Assignment >>
Would you set down every line of the data below exactly as it reads?

Material provided >>
· · · ·

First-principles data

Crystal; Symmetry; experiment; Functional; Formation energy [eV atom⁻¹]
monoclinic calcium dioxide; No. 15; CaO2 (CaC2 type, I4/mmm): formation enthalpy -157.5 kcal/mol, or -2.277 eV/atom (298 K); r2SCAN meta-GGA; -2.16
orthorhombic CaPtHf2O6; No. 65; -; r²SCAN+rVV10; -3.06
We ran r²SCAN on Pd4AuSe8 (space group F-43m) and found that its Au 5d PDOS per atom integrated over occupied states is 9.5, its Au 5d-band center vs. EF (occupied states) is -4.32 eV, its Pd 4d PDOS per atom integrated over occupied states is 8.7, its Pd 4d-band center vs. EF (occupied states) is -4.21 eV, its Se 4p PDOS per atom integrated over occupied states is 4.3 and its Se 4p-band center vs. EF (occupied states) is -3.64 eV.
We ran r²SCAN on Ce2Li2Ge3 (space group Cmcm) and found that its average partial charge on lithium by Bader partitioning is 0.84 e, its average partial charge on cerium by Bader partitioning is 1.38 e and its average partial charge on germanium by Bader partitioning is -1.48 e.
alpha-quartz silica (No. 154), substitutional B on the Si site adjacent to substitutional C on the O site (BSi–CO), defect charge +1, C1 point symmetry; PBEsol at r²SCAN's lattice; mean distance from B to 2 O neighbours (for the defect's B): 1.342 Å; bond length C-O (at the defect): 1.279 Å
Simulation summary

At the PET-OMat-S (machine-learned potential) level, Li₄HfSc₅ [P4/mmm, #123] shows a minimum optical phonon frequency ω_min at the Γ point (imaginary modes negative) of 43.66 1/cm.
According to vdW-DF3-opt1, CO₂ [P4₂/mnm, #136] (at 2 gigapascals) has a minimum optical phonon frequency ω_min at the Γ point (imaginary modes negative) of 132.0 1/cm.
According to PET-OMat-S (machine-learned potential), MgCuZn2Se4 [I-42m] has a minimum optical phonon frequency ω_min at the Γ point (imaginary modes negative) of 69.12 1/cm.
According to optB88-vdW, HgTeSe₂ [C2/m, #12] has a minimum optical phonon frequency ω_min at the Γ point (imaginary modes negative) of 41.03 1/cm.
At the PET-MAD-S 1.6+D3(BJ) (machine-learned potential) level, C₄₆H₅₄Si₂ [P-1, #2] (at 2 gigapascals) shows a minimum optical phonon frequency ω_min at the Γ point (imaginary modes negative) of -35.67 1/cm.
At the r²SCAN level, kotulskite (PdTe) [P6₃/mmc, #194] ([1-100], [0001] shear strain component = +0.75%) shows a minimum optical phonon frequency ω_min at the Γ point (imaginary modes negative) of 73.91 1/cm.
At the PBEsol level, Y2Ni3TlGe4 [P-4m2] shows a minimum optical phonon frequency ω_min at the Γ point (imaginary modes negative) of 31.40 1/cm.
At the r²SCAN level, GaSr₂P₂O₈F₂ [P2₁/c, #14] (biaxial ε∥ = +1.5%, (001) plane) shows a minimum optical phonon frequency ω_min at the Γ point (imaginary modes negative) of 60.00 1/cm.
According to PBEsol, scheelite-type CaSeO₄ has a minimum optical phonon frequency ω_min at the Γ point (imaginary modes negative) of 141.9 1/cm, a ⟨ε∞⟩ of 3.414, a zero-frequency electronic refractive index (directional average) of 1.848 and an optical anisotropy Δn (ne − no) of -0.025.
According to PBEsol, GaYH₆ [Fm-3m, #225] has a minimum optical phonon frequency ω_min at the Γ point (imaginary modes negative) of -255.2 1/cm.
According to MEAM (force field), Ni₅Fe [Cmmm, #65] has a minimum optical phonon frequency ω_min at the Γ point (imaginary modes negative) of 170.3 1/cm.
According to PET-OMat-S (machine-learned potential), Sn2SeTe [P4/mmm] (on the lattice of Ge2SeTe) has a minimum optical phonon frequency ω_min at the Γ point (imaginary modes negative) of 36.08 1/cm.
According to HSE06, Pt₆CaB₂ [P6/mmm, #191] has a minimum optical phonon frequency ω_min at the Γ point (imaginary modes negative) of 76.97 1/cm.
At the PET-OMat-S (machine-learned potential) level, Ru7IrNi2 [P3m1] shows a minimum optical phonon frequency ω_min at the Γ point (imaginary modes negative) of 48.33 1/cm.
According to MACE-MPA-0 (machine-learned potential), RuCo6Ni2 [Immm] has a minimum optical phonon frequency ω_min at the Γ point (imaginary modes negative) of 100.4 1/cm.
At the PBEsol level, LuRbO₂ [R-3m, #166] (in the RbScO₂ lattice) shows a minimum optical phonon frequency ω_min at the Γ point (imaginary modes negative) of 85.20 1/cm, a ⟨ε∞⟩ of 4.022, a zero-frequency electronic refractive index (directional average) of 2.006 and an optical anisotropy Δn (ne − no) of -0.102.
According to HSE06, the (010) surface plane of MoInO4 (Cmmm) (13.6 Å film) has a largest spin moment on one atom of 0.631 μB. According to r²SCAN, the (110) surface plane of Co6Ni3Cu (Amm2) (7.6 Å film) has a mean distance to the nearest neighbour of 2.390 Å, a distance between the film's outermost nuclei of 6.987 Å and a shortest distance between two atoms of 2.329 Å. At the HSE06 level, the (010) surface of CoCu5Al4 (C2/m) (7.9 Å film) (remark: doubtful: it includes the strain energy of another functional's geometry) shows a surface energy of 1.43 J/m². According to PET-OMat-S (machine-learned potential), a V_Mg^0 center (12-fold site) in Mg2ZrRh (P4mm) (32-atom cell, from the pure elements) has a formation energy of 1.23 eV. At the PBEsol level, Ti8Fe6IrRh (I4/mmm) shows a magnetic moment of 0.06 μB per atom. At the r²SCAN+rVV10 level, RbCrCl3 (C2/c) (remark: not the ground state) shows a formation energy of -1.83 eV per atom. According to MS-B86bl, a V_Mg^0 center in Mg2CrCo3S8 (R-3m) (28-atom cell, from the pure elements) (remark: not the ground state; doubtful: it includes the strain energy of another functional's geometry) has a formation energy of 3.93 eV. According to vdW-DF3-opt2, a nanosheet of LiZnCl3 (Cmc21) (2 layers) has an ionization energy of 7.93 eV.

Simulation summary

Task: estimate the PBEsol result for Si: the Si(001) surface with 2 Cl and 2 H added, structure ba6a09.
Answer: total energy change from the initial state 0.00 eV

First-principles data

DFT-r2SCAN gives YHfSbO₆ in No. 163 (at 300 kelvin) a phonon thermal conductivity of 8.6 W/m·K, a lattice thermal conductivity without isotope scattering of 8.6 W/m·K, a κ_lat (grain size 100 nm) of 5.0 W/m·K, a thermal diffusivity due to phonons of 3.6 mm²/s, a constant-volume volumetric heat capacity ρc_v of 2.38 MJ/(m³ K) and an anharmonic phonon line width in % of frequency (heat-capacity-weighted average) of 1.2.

· · · ·

Your solution >>
First-principles data

Crystal; Symmetry; experiment; Functional; Formation energy [eV atom⁻¹]
monoclinic calcium dioxide; No. 15; CaO2 (CaC2 type, I4/mmm): formation enthalpy -157.5 kcal/mol, or -2.277 eV/atom (298 K); r2SCAN meta-GGA; -2.16
orthorhombic CaPtHf2O6; No. 65; -; r²SCAN+rVV10; -3.06
We ran r²SCAN on Pd4AuSe8 (space group F-43m) and found that its Au 5d PDOS per atom integrated over occupied states is 9.5, its Au 5d-band center vs. EF (occupied states) is -4.32 eV, its Pd 4d PDOS per atom integrated over occupied states is 8.7, its Pd 4d-band center vs. EF (occupied states) is -4.21 eV, its Se 4p PDOS per atom integrated over occupied states is 4.3 and its Se 4p-band center vs. EF (occupied states) is -3.64 eV.
We ran r²SCAN on Ce2Li2Ge3 (space group Cmcm) and found that its average partial charge on lithium by Bader partitioning is 0.84 e, its average partial charge on cerium by Bader partitioning is 1.38 e and its average partial charge on germanium by Bader partitioning is -1.48 e.
alpha-quartz silica (No. 154), substitutional B on the Si site adjacent to substitutional C on the O site (BSi–CO), defect charge +1, C1 point symmetry; PBEsol at r²SCAN's lattice; mean distance from B to 2 O neighbours (for the defect's B): 1.342 Å; bond length C-O (at the defect): 1.279 Å
Simulation summary

At the PET-OMat-S (machine-learned potential) level, Li₄HfSc₅ [P4/mmm, #123] shows a minimum optical phonon frequency ω_min at the Γ point (imaginary modes negative) of 43.66 1/cm.
According to vdW-DF3-opt1, CO₂ [P4₂/mnm, #136] (at 2 gigapascals) has a minimum optical phonon frequency ω_min at the Γ point (imaginary modes negative) of 132.0 1/cm.
According to PET-OMat-S (machine-learned potential), MgCuZn2Se4 [I-42m] has a minimum optical phonon frequency ω_min at the Γ point (imaginary modes negative) of 69.12 1/cm.
According to optB88-vdW, HgTeSe₂ [C2/m, #12] has a minimum optical phonon frequency ω_min at the Γ point (imaginary modes negative) of 41.03 1/cm.
At the PET-MAD-S 1.6+D3(BJ) (machine-learned potential) level, C₄₆H₅₄Si₂ [P-1, #2] (at 2 gigapascals) shows a minimum optical phonon frequency ω_min at the Γ point (imaginary modes negative) of -35.67 1/cm.
At the r²SCAN level, kotulskite (PdTe) [P6₃/mmc, #194] ([1-100], [0001] shear strain component = +0.75%) shows a minimum optical phonon frequency ω_min at the Γ point (imaginary modes negative) of 73.91 1/cm.
At the PBEsol level, Y2Ni3TlGe4 [P-4m2] shows a minimum optical phonon frequency ω_min at the Γ point (imaginary modes negative) of 31.40 1/cm.
At the r²SCAN level, GaSr₂P₂O₈F₂ [P2₁/c, #14] (biaxial ε∥ = +1.5%, (001) plane) shows a minimum optical phonon frequency ω_min at the Γ point (imaginary modes negative) of 60.00 1/cm.
According to PBEsol, scheelite-type CaSeO₄ has a minimum optical phonon frequency ω_min at the Γ point (imaginary modes negative) of 141.9 1/cm, a ⟨ε∞⟩ of 3.414, a zero-frequency electronic refractive index (directional average) of 1.848 and an optical anisotropy Δn (ne − no) of -0.025.
According to PBEsol, GaYH₆ [Fm-3m, #225] has a minimum optical phonon frequency ω_min at the Γ point (imaginary modes negative) of -255.2 1/cm.
According to MEAM (force field), Ni₅Fe [Cmmm, #65] has a minimum optical phonon frequency ω_min at the Γ point (imaginary modes negative) of 170.3 1/cm.
According to PET-OMat-S (machine-learned potential), Sn2SeTe [P4/mmm] (on the lattice of Ge2SeTe) has a minimum optical phonon frequency ω_min at the Γ point (imaginary modes negative) of 36.08 1/cm.
According to HSE06, Pt₆CaB₂ [P6/mmm, #191] has a minimum optical phonon frequency ω_min at the Γ point (imaginary modes negative) of 76.97 1/cm.
At the PET-OMat-S (machine-learned potential) level, Ru7IrNi2 [P3m1] shows a minimum optical phonon frequency ω_min at the Γ point (imaginary modes negative) of 48.33 1/cm.
According to MACE-MPA-0 (machine-learned potential), RuCo6Ni2 [Immm] has a minimum optical phonon frequency ω_min at the Γ point (imaginary modes negative) of 100.4 1/cm.
At the PBEsol level, LuRbO₂ [R-3m, #166] (in the RbScO₂ lattice) shows a minimum optical phonon frequency ω_min at the Γ point (imaginary modes negative) of 85.20 1/cm, a ⟨ε∞⟩ of 4.022, a zero-frequency electronic refractive index (directional average) of 2.006 and an optical anisotropy Δn (ne − no) of -0.102.
According to HSE06, the (010) surface plane of MoInO4 (Cmmm) (13.6 Å film) has a largest spin moment on one atom of 0.631 μB. According to r²SCAN, the (110) surface plane of Co6Ni3Cu (Amm2) (7.6 Å film) has a mean distance to the nearest neighbour of 2.390 Å, a distance between the film's outermost nuclei of 6.987 Å and a shortest distance between two atoms of 2.329 Å. At the HSE06 level, the (010) surface of CoCu5Al4 (C2/m) (7.9 Å film) (remark: doubtful: it includes the strain energy of another functional's geometry) shows a surface energy of 1.43 J/m². According to PET-OMat-S (machine-learned potential), a V_Mg^0 center (12-fold site) in Mg2ZrRh (P4mm) (32-atom cell, from the pure elements) has a formation energy of 1.23 eV. At the PBEsol level, Ti8Fe6IrRh (I4/mmm) shows a magnetic moment of 0.06 μB per atom. At the r²SCAN+rVV10 level, RbCrCl3 (C2/c) (remark: not the ground state) shows a formation energy of -1.83 eV per atom. According to MS-B86bl, a V_Mg^0 center in Mg2CrCo3S8 (R-3m) (28-atom cell, from the pure elements) (remark: not the ground state; doubtful: it includes the strain energy of another functional's geometry) has a formation energy of 3.93 eV. According to vdW-DF3-opt2, a nanosheet of LiZnCl3 (Cmc21) (2 layers) has an ionization energy of 7.93 eV.

Simulation summary

Task: estimate the PBEsol result for Si: the Si(001) surface with 2 Cl and 2 H added, structure ba6a09.
Answer: total energy change from the initial state 0.00 eV

First-principles data

DFT-r2SCAN gives YHfSbO₆ in No. 163 (at 300 kelvin) a phonon thermal conductivity of 8.6 W/m·K, a lattice thermal conductivity without isotope scattering of 8.6 W/m·K, a κ_lat (grain size 100 nm) of 5.0 W/m·K, a thermal diffusivity due to phonons of 3.6 mm²/s, a constant-volume volumetric heat capacity ρc_v of 2.38 MJ/(m³ K) and an anharmonic phonon line width in % of frequency (heat-capacity-weighted average) of 1.2.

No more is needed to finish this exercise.